What to do
Take the material below and output exactly the run of lines from the one containing "-1.56 eV per atom" down to the one containing "bandgap 1.47 eV", with both included.

****************

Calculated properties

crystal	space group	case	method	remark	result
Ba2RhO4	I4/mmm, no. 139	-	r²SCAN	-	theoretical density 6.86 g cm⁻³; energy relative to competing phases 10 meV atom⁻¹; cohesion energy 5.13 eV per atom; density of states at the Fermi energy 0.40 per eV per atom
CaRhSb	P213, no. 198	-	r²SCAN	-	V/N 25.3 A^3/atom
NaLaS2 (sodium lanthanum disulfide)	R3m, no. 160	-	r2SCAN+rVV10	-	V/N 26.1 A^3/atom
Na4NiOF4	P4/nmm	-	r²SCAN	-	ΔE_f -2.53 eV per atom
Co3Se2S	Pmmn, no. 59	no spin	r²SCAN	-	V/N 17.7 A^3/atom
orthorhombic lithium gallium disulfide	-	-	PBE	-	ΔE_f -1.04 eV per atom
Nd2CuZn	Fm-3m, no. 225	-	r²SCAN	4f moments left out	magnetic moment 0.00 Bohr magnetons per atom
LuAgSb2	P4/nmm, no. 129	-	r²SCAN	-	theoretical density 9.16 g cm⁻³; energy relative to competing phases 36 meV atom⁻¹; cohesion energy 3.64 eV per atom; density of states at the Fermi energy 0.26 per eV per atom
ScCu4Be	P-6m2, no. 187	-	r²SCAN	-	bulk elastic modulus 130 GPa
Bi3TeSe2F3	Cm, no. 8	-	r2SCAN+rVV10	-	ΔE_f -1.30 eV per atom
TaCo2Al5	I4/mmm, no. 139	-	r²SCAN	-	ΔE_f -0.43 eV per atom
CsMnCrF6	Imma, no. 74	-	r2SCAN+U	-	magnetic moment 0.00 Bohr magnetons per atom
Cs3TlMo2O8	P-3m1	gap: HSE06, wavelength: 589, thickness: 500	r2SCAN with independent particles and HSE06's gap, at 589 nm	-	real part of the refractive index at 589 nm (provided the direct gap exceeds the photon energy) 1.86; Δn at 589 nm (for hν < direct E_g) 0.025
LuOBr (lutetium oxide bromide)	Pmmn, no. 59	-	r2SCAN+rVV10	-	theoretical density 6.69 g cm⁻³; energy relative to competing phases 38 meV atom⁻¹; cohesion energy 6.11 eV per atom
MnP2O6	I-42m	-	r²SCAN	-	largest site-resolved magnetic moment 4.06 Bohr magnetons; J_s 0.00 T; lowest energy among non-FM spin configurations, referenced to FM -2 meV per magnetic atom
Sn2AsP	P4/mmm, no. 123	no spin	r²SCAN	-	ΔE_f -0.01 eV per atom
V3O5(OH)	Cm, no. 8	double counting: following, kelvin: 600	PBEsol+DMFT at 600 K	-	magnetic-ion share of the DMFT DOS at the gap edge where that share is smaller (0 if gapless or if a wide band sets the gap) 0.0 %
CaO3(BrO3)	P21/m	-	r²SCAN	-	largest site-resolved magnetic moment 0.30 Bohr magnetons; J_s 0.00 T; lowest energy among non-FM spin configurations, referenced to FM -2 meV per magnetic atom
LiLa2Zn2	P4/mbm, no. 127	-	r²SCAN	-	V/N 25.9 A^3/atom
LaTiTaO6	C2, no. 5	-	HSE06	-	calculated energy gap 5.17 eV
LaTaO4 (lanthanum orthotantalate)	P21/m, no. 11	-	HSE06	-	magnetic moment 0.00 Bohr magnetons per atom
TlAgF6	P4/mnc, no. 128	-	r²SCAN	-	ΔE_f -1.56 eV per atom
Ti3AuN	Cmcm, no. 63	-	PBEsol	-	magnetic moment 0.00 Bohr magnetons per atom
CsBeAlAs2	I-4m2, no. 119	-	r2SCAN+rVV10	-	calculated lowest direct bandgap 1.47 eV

****************

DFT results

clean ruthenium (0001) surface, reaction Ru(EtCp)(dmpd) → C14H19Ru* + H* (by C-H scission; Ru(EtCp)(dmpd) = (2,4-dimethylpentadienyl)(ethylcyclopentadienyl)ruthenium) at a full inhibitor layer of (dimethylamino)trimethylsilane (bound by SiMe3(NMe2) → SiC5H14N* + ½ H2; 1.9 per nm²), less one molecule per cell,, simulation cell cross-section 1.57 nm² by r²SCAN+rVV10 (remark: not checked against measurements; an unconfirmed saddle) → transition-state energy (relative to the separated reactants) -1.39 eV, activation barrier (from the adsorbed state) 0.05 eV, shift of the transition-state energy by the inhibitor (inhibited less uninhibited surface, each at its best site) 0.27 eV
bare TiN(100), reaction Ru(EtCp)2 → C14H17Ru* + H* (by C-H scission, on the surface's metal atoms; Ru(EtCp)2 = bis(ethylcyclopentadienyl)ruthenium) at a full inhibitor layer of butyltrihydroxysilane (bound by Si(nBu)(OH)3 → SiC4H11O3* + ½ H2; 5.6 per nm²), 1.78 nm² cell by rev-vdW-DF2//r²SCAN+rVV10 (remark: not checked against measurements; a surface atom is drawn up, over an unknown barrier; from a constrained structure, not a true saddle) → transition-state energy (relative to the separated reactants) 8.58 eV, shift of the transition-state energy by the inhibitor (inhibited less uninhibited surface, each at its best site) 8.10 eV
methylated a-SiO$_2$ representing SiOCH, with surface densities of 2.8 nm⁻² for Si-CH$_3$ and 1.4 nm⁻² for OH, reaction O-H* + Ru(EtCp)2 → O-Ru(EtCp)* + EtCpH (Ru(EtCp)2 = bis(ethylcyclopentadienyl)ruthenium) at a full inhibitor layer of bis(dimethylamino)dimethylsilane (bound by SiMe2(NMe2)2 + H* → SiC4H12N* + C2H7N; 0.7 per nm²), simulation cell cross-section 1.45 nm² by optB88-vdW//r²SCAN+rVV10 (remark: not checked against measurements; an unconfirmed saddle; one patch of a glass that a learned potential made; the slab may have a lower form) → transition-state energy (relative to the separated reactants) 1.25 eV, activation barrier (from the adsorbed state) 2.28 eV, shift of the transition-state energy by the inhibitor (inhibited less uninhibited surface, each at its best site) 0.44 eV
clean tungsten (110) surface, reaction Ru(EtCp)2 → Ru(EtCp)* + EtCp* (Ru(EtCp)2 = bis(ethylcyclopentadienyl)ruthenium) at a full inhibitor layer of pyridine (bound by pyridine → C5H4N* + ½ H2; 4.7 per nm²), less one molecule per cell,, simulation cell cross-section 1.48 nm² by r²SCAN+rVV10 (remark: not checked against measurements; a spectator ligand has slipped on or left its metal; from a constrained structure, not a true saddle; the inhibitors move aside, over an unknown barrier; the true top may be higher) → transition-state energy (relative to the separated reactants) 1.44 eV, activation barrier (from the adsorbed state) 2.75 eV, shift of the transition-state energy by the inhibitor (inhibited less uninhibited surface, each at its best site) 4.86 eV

****************

Output of the exercise
TlAgF6	P4/mnc, no. 128	-	r²SCAN	-	ΔE_f -1.56 eV per atom
Ti3AuN	Cmcm, no. 63	-	PBEsol	-	magnetic moment 0.00 Bohr magnetons per atom
CsBeAlAs2	I-4m2, no. 119	-	r2SCAN+rVV10	-	calculated lowest direct bandgap 1.47 eV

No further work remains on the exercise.